◆ What you are asked to do:
Search the material for lines containing the word "where", and copy each one.

*** Block opens ***

Machine-learned estimates follow: all values approximate what the named method would give, and none is a calculation or measurement. Some random noise has been added.

Based on ML-DFT (r2SCAN), the dopant segregation energy (best interface site relative to the semiconductor interior, negative if the interface is preferred) for the Cr interstitial at the interface that Si (001) forms with a-Nb2O5 (remark: an idealized interface; a learned potential made the glass) is estimated at about 0.4 eV.
In the ML-hybrid DFT (HSE06) description of the complex formed by substitutional cadmium on the germanium site and an interstitial lithium atom in zinc blende Si₀.₅Ge₀.₅ (atomically ordered alloy), the binding energy (positive if they attract) (between neutral defects) is about 1.4 eV.
Next is the complex formed when H at an interstitial site joins a vacancy decorated with two Be on adjacent substitutional sites in Si, where ML-hybrid DFT (HSE06) puts the trapping energy (energy released when the neutral cluster binds one more neutral interstitial) at 2.63 eV.
Evaluating the interfacial segregation energy for a single Hf interstitial at the plane of contact between V3Pt and Ge (111) (remark: an idealized interface) with ML-DFT (r2SCAN) gives -2.5 eV.
Our ML-DFT (r2SCAN) estimate of the interface segregation energy (lowest-energy interface site minus semiconductor bulk site) for the Bi_Si substitutional defect at the SiGe (110) face beneath a layer of IrGa (relaxed from COD 1523837) (remark: an idealized interface) is -1.3 eV.
What does ML-hybrid DFT (HSE06) give for the capture energy (drop in energy on adding one neutral interstitial to the neutral cluster) of an interstitial S atom attached to the dopant-decorated vacancy BV in diamond-cubic Ge? 3.8 eV.
For a sulfur–chromium defect pair (S_Ge–Cr_Si) in zinc-blende Si0.5Ge0.5 (an ordered alloy), ML-hybrid DFT (HSE06) gives the complex binding energy (neutral pair from neutral constituents, > 0 is attractive) as 2.6 eV.
Within the ML-hybrid DFT (HSE06) approximation, the complex binding energy for neutral defects (energy released on pairing) for a Si–O defect pair (Si_Cu–O_i) in cuprite Cu2O takes the value about 3.21 eV.
Applied to Nb (110) bonded to Ta2C (01-11) with 3.4e14 F atoms per square centimetre in between (remark: this method has passed no lab check, and failed one on pairs that react), ML-r²SCAN+rVV10 gives the work of adhesion (energy per area to part the interface into relaxed surfaces, leaving the impurity where the energy is lower) as 2.59 J m-2.
The ML-DFT (r2SCAN) number for the best-site segregation energy of an interface between ErSi and Ge (001) containing an extra Mn atom between lattice sites (remark: an idealized interface) is -2.6 eV.
In ML-hybrid DFT (HSE06), the E_bind (neutral pair from neutral constituents, isolated defects minus complex) associated with a pair made of a Zr vacancy and an As substitutional on Hf in monoclinic HZO (HfZrO₄) (Pc, No. 7, an ordered alloy) is 4.2 eV.
For a system consisting of the S<sub>Ge</sub>-Ba<sub>Ge</sub> associate in α-Ge, the ML-hybrid DFT (HSE06) pairing energy (neutral defects, isolated defects minus complex) is 2.90 eV.
Density functional theory with ML-hybrid DFT (HSE06) puts the complex binding energy for neutral pair from neutral constituents (positive if bound) for interstitial Li next to interstitial Nb in diamond-cubic Ge (Fd-3m) at 0.9 eV.
Applied to a F_O-Nb_i pair in ceria (CeO2), ML-hybrid DFT (HSE06) gives the binding energy (positive if they attract) (between neutral defects) as 0.4 eV.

*** Block closes ***

◆ Response:
Next is the complex formed when H at an interstitial site joins a vacancy decorated with two Be on adjacent substitutional sites in Si, where ML-hybrid DFT (HSE06) puts the trapping energy (energy released when the neutral cluster binds one more neutral interstitial) at 2.63 eV.
Applied to Nb (110) bonded to Ta2C (01-11) with 3.4e14 F atoms per square centimetre in between (remark: this method has passed no lab check, and failed one on pairs that react), ML-r²SCAN+rVV10 gives the work of adhesion (energy per area to part the interface into relaxed surfaces, leaving the impurity where the energy is lower) as 2.59 J m-2.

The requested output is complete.